Description of the task →
Below are lines of data, and only some are wanted. Please repeat exactly those from the line that has "r2SCAN+rVV10 run on Cd₈Te₇Se(1" through the line that has "r2SCAN run on Sc₂WC₂N(101̄2)".

Source information section start

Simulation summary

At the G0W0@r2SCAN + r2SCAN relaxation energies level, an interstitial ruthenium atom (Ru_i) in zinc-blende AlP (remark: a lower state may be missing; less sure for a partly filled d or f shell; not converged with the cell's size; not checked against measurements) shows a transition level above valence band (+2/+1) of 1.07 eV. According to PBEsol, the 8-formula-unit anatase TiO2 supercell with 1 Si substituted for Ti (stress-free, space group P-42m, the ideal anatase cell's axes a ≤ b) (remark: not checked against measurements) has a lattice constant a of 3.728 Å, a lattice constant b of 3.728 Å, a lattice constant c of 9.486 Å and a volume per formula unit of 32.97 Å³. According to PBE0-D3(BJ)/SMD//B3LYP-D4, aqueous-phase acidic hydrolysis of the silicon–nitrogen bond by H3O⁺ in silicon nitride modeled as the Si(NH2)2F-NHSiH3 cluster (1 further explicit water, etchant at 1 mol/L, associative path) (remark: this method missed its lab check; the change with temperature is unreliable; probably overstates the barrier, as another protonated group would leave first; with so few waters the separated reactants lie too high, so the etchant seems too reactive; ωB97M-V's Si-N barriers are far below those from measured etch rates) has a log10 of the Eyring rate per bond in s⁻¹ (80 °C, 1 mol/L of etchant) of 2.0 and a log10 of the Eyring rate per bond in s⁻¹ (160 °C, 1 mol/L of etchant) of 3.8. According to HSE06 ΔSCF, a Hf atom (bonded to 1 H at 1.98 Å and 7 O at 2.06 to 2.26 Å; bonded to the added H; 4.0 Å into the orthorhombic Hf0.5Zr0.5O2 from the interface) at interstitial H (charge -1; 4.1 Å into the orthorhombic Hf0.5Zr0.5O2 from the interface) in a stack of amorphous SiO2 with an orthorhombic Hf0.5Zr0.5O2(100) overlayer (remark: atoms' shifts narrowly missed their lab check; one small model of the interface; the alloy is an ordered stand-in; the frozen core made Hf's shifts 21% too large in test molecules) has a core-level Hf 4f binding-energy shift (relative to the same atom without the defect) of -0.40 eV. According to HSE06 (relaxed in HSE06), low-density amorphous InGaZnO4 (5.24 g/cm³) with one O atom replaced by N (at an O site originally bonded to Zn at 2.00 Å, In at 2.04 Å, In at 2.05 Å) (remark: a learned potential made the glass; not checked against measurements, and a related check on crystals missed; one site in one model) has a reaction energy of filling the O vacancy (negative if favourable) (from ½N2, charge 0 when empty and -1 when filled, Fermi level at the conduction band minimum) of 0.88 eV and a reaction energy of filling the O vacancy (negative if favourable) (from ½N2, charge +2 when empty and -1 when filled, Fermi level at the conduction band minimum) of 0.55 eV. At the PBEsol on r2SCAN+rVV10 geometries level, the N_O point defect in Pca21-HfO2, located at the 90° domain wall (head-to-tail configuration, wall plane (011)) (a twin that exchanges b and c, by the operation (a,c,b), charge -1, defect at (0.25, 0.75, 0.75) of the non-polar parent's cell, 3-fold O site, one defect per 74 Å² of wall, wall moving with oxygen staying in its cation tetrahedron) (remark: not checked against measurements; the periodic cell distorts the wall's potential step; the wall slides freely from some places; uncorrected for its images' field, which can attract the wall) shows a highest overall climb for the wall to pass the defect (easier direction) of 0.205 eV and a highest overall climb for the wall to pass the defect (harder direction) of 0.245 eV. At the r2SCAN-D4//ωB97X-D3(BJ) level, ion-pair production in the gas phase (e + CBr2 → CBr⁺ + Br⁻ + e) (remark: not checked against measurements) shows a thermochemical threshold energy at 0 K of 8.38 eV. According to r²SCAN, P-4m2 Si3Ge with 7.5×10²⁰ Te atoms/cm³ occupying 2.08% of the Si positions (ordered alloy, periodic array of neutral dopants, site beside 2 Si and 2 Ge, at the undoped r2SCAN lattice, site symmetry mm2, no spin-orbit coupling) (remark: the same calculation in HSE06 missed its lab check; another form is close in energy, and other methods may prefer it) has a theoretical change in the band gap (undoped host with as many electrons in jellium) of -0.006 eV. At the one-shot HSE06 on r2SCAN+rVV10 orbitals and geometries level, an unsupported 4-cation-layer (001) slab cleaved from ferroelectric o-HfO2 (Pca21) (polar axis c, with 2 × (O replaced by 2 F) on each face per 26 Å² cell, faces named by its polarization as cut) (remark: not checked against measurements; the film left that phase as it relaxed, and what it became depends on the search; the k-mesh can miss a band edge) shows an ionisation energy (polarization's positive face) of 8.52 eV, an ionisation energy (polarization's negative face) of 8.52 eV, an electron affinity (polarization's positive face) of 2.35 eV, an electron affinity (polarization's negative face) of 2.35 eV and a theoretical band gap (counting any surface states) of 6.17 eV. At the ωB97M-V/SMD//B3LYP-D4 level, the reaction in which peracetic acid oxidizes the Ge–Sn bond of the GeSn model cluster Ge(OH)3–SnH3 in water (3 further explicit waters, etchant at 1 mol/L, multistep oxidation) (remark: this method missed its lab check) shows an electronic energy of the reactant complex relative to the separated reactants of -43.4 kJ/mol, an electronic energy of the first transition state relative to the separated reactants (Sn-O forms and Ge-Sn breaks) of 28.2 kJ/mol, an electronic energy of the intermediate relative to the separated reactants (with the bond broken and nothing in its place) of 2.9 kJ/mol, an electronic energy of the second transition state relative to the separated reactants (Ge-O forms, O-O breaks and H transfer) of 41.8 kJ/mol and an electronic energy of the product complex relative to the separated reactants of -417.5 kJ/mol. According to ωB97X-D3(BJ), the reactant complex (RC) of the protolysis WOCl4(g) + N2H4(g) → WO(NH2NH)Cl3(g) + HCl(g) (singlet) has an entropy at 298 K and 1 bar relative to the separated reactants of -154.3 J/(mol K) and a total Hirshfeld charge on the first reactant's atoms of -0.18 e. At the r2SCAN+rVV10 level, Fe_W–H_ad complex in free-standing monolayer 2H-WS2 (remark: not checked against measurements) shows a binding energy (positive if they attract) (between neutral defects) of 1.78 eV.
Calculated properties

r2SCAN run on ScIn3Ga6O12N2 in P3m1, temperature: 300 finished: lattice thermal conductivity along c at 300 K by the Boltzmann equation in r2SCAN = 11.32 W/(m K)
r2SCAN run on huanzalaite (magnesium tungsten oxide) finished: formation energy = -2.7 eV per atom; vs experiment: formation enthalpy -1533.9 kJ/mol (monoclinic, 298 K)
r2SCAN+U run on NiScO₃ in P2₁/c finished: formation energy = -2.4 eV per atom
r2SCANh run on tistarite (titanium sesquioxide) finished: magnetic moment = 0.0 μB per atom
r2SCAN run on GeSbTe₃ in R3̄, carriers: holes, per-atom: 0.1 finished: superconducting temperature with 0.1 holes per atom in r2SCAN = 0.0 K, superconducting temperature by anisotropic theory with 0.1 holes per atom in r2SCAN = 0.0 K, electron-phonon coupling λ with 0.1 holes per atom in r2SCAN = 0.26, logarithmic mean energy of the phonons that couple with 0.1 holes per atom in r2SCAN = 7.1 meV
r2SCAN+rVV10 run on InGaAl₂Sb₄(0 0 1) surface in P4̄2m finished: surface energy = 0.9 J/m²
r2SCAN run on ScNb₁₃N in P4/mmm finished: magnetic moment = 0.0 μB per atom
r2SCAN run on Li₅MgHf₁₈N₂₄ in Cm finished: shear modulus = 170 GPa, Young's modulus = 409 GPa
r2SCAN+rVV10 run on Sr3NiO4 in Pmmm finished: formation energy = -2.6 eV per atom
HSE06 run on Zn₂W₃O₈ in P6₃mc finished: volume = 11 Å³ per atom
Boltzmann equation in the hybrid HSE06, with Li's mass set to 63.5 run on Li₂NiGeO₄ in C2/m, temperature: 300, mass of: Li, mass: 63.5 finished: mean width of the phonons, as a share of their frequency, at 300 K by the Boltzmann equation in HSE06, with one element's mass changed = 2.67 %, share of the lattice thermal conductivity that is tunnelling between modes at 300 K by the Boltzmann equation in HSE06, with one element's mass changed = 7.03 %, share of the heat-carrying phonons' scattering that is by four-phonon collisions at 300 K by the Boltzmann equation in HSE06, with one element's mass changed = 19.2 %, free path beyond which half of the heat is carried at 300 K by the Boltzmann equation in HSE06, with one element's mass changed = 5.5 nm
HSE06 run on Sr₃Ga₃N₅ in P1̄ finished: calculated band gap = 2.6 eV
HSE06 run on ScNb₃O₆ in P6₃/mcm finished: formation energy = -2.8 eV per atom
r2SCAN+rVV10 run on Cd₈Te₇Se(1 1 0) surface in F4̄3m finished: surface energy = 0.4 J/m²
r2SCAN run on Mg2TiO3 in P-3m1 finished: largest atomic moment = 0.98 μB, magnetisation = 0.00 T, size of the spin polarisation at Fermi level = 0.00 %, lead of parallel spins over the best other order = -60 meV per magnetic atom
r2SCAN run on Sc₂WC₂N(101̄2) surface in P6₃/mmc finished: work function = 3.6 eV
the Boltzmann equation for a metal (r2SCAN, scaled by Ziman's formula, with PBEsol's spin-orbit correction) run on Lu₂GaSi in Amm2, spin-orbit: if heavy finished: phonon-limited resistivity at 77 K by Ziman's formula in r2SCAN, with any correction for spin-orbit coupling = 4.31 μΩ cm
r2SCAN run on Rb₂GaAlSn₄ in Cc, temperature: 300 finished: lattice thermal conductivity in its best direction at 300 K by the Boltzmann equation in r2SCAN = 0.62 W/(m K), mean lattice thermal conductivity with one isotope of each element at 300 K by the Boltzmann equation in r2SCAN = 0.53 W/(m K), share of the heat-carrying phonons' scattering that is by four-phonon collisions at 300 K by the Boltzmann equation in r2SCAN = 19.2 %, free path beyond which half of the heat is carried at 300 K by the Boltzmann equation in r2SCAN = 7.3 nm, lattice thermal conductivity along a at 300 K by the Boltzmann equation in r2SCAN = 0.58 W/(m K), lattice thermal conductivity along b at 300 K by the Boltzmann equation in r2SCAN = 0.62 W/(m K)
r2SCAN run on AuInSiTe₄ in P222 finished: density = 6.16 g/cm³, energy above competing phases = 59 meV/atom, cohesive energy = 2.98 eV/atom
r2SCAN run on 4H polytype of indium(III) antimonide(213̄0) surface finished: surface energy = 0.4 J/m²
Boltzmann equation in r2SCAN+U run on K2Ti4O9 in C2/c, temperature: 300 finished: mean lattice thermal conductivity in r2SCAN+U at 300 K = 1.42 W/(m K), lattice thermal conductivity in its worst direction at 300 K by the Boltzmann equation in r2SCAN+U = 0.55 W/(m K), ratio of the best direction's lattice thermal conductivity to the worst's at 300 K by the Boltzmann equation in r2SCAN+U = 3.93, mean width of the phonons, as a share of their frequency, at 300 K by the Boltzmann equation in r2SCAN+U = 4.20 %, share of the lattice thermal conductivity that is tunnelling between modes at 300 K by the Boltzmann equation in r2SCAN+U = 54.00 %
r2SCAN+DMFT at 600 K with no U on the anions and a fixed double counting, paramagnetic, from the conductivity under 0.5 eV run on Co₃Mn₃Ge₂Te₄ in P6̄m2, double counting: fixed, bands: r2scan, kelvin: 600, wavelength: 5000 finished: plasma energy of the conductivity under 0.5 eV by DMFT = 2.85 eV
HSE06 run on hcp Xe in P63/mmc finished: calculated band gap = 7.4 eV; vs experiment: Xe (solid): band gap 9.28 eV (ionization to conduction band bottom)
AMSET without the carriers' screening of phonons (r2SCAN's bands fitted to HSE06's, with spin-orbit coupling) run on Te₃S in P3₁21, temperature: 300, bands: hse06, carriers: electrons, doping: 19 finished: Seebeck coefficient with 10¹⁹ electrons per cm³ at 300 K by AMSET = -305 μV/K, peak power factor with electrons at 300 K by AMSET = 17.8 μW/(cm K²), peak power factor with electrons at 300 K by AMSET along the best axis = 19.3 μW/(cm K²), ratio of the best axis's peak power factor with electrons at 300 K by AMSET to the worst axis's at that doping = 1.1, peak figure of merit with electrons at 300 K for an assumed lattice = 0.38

Source information section end

Solution for this task →
r2SCAN+rVV10 run on Cd₈Te₇Se(1 1 0) surface in F4̄3m finished: surface energy = 0.4 J/m²
r2SCAN run on Mg2TiO3 in P-3m1 finished: largest atomic moment = 0.98 μB, magnetisation = 0.00 T, size of the spin polarisation at Fermi level = 0.00 %, lead of parallel spins over the best other order = -60 meV per magnetic atom
r2SCAN run on Sc₂WC₂N(101̄2) surface in P6₃/mmc finished: work function = 3.6 eV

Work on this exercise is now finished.